(Work item): Give back the entries exactly, ending with the "non-crystalline Al–Ta–Se (86" line.
----------
Formula	Theory	Remark	Average bond distance [Å]
a-Mo–Zr–Al (61 at.% Mo, 20 at.% Zr and 19 at.% Al)	ML-r2SCAN	a learned potential made the glass	2.935
amorphous C60Co16H19N5 at 2.402 g/cm³	ML-r2SCAN+rVV10	a learned potential made the glass	1.641
non-crystalline Ge–Sb–Te (16 at.% Ge, 29 at.% Sb and 55 at.% Te)	ML-r2SCAN+rVV10	a learned potential made the glass	2.839
amorphous Hf50K50 oxynitride with 17% N	ML-r2SCAN+rVV10	a learned potential made the glass	2.445
amorphous B43P34Al23 oxide	ML-r2SCAN+rVV10	a learned potential made the glass	1.541
non-crystalline Ge–Sb–Se (40 at.% Ge, 25 at.% Sb and 35 at.% Se)	ML-r2SCAN+rVV10	a learned potential made the glass	2.577
non-crystalline SiZnOx (Si:Zn = 78:22)	ML-r2SCAN+rVV10	a learned potential made the glass	1.687
non-crystalline K0.52Al0.35Ge0.08P0.05Ox	ML-r2SCAN+rVV10	a learned potential made the glass	2.419
amorphous B59Si41 oxynitride with 50% N	ML-r2SCAN+rVV10	a learned potential made the glass	1.548
non-crystalline Al–Ta–Se (86 at.% Al, 6 at.% Ta and 8 at.% Se)	ML-r2SCAN+rVV10	a learned potential made the glass	2.692
non-crystalline W–Ge–Sb–S (4 at.% W, 24 at.% Ge, 50 at.% Sb and 22 at.% S)	ML-r2SCAN+rVV10	a learned potential made the glass	2.649
amorphous Pb37Se36Bi27 oxide	ML-r2SCAN+rVV10	a learned potential made the glass	2.237
amorphous Si41Li25B21Al13 oxide	ML-r2SCAN+rVV10	a learned potential made the glass	1.694
amorphous Ca33Si31Sc26In10 oxide	ML-r2SCAN+rVV10	a learned potential made the glass	2.116
non-crystalline Al0.39Si0.32Ge0.16Y0.13Ox	ML-r2SCAN+rVV10	a learned potential made the glass	1.843
amorphous Zr77B16Ga7	ML-r2SCAN	a learned potential made the glass	3.031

{"formula": "TlPbOI", "sg": "C2/m, monoclinic", "case": "V_Tl⁰, Tl-rich conditions", "xc": "ML-DFT-r2SCAN", "defect formation energy [eV]": 2.10}
{"formula": "TiRuP", "sg": "P-62m, hexagonal", "case": "V_P⁰, P-rich conditions", "xc": "ML-DFT-r2SCAN", "defect formation energy [eV]": 2.61}
{"formula": "Zr12Sc8Sn5Sb2N3", "sg": "P2/m, monoclinic", "case": "V_N⁰, N-rich conditions", "xc": "ML-DFT-r2SCAN", "defect formation energy [eV]": 4.26}
{"formula": "Ta4Cd3Co2Ag5", "sg": "I4/mcm, tetragonal", "case": "V_Co⁰, Co-rich conditions", "xc": "ML-DFT-r2SCAN", "defect formation energy [eV]": 1.92}
{"formula": "PrTaO4", "sg": "C2/c, monoclinic", "case": "V_Ta⁰, Ta-rich conditions", "xc": "ML-DFT-r2SCAN", "defect formation energy [eV]": 14.50}
{"formula": "CaZrSnO5", "sg": "P-1, triclinic", "case": "V_O⁰, O-rich conditions", "xc": "ML-DFT-r2SCAN", "defect formation energy [eV]": 3.87}
{"formula": "ScAlSi2", "sg": "P-3m1", "case": "neutral Al vacancy, Al-rich", "xc": "ML-DFT-r2SCAN", "defect formation energy [eV]": 0.84}
{"formula": "Hf2Mn3Fe", "sg": "R-3m, rhombohedral", "case": "V_Mn⁰, Mn-rich conditions", "xc": "ML-DFT-r2SCAN", "defect formation energy [eV]": 2.45}
{"formula": "AlSnPO6", "sg": "R-3m, rhombohedral", "case": "V_Al⁰, Al-rich conditions", "xc": "ML-r²SCAN+U", "defect formation energy [eV]": 13.63}
{"formula": "SrRu(PO4)2", "sg": "C2/m, monoclinic", "case": "V_O⁰, O-rich conditions", "xc": "ML-DFT-r2SCAN", "defect formation energy [eV]": 3.64}
{"formula": "Ti4AlP2", "sg": "Cmcm, orthorhombic", "case": "V_P⁰, P-rich conditions", "xc": "ML-DFT-r2SCAN", "defect formation energy [eV]": 4.22}
{"formula": "TaPt9Zn2", "sg": "P4/mmm, tetragonal", "case": "V_Pt⁰, Pt-rich conditions", "xc": "ML-DFT-r2SCAN", "defect formation energy [eV]": 1.28}
{"formula": "ordered AlCd0.25Hg0.75PSe", "sg": "R3m, rhombohedral", "case": "V_Se⁰, Se-rich conditions", "xc": "ML-DFT-r2SCAN", "defect formation energy [eV]": 1.58}
{"formula": "Mg2CdO3", "sg": "P-3m1, trigonal", "case": "V_O⁰, O-rich conditions", "xc": "ML-DFT-r2SCAN", "defect formation energy [eV]": 4.67}
{"formula": "PuVIn2Rh2", "sg": "P4/m", "case": "neutral Pu vacancy, Pu-rich", "xc": "ML-DFT-r2SCAN", "defect formation energy [eV]": 3.06}
{"formula": "CoCd3", "sg": "I4/mmm, tetragonal", "case": "V_Co⁰, Co-rich conditions", "xc": "ML-DFT-r2SCAN", "defect formation energy [eV]": -0.07}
Machine-learning estimates for materials that may not exist (not first-principles results)

With ML-r2SCAN+rVV10, we obtain for Ac$_{2}$I$_{2}$MgN$_{2}$ (space group I4/mmm, tetragonal) a predicted band gap of 1.2 eV.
Formula	Space group	Case	Theory	Remark	Result
AlTa<sub>6</sub> (0001) surface	R-3, no. 148	-	ML-DFT-PBEsol	-	WF 4.2 eV
bilayer TaFe<sub>2</sub>Te<sub>3</sub>	-	-	ML-r2SCAN+rVV10	this method failed a lab check	work of adhesion (W<sub>ad</sub>) 0.34 J/m2
PrFe2GeB	Cmcm	(023) surface	ML-DFT-r2SCAN	-	r²SCAN adsorption energy of CO -2.3 eV
PdSi<sub>64</sub>	R-3m, no. 166	-	ML-DFT-HSE06	-	predicted energy band gap 0.8 eV
Zn4TeS3	P-43m	-	ML-r2SCAN and r2SCAN+rVV10	-	static dielectric constant 9
Ag<sub>2</sub>Cs<sub>2</sub>SiF<sub>12</sub>	C2/m, no. 12	calculated at 300 K	ML-DFT-r2SCAN	-	monoisotopic lattice thermal conductivity 0.7 W m-1 K-1
BaSe<sub>3</sub> (001)/ZnIn<sub>2</sub>Te<sub>4</sub> (001), coincidence cell 2	-	-	ML-r2SCAN+rVV10 with HSE06 band edges	-	VBO (BaSe<sub>3</sub> relative to ZnIn<sub>2</sub>Te<sub>4</sub>) -0.9 eV
Au<sub>4</sub>Ho<sub>24</sub>C<sub>3</sub>N<sub>9</sub>	Pm, no. 6	-	ML-DFT-r2SCAN	-	Drude plasma energy ħΩ_p 1.7 eV
LaGa<sub>2</sub> (0001) on top of YF<sub>3</sub> (101)	-	-	ML-r2SCAN+rVV10 with HSE06 band edges	this method failed a lab check	Schottky barrier to the conduction band 2.3 eV
ordered CdTe<sub>0.2</sub>Se<sub>0.8</sub> (112) surface	I-4, no. 82	-	ML-DFT-r2SCAN	-	ionization potential 5.8 eV
Pd<sub>12</sub>MgY<sub>3</sub>	P4/mmm, no. 123	-	ML-DFT-r2SCAN	-	ΔH<sub>f</sub> -0.8 eV/atom
Sn<sub>2</sub>Hf<sub>3</sub>S<sub>8</sub> (110) surface	C2/m, no. 12	from the bulk band edges	ML-r2SCAN+rVV10	-	ionization potential 5.4 eV
CaZrO<sub>3</sub>/Ba<sub>0.5</sub>Pb<sub>0.5</sub>Sn<sub>0.25</sub>Ti<sub>0.75</sub>O<sub>3</sub> heterojunction, coherently strained to (001)-oriented SrTiO<sub>3</sub>	-	-	an ML model of a dielectric-dependent hybrid + spin-orbit coupling	this method failed a lab check	CBO (Ba<sub>0.5</sub>Pb<sub>0.5</sub>Sn<sub>0.25</sub>Ti<sub>0.75</sub>O<sub>3</sub> relative to CaZrO<sub>3</sub>) -2.3 eV
BeGe2Si3Co6	Fdd2	(120) surface	an ML model of the study of adsorption in HSE06 (starting from r2SCAN's structures)	-	hybrid-DFT (HSE06) adsorption energy for *H -0.6 eV
Al<sub>2</sub>S<sub>3</sub> (dialuminum trisulfide)	Cc, no. 9	(111) face	ML-DFT-r2SCAN	-	γ<sub>surf</sub> 0.5 J/m2
In<sub>2</sub>O<sub>3</sub> (11−20) (corundum structure)/Ce (111) interface	-	-	ML-r2SCAN+rVV10 with HSE06 band edges	-	Schottky barrier to the conduction band -0.7 eV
----------
(Written response):
Formula	Theory	Remark	Average bond distance [Å]
a-Mo–Zr–Al (61 at.% Mo, 20 at.% Zr and 19 at.% Al)	ML-r2SCAN	a learned potential made the glass	2.935
amorphous C60Co16H19N5 at 2.402 g/cm³	ML-r2SCAN+rVV10	a learned potential made the glass	1.641
non-crystalline Ge–Sb–Te (16 at.% Ge, 29 at.% Sb and 55 at.% Te)	ML-r2SCAN+rVV10	a learned potential made the glass	2.839
amorphous Hf50K50 oxynitride with 17% N	ML-r2SCAN+rVV10	a learned potential made the glass	2.445
amorphous B43P34Al23 oxide	ML-r2SCAN+rVV10	a learned potential made the glass	1.541
non-crystalline Ge–Sb–Se (40 at.% Ge, 25 at.% Sb and 35 at.% Se)	ML-r2SCAN+rVV10	a learned potential made the glass	2.577
non-crystalline SiZnOx (Si:Zn = 78:22)	ML-r2SCAN+rVV10	a learned potential made the glass	1.687
non-crystalline K0.52Al0.35Ge0.08P0.05Ox	ML-r2SCAN+rVV10	a learned potential made the glass	2.419
amorphous B59Si41 oxynitride with 50% N	ML-r2SCAN+rVV10	a learned potential made the glass	1.548
non-crystalline Al–Ta–Se (86 at.% Al, 6 at.% Ta and 8 at.% Se)	ML-r2SCAN+rVV10	a learned potential made the glass	2.692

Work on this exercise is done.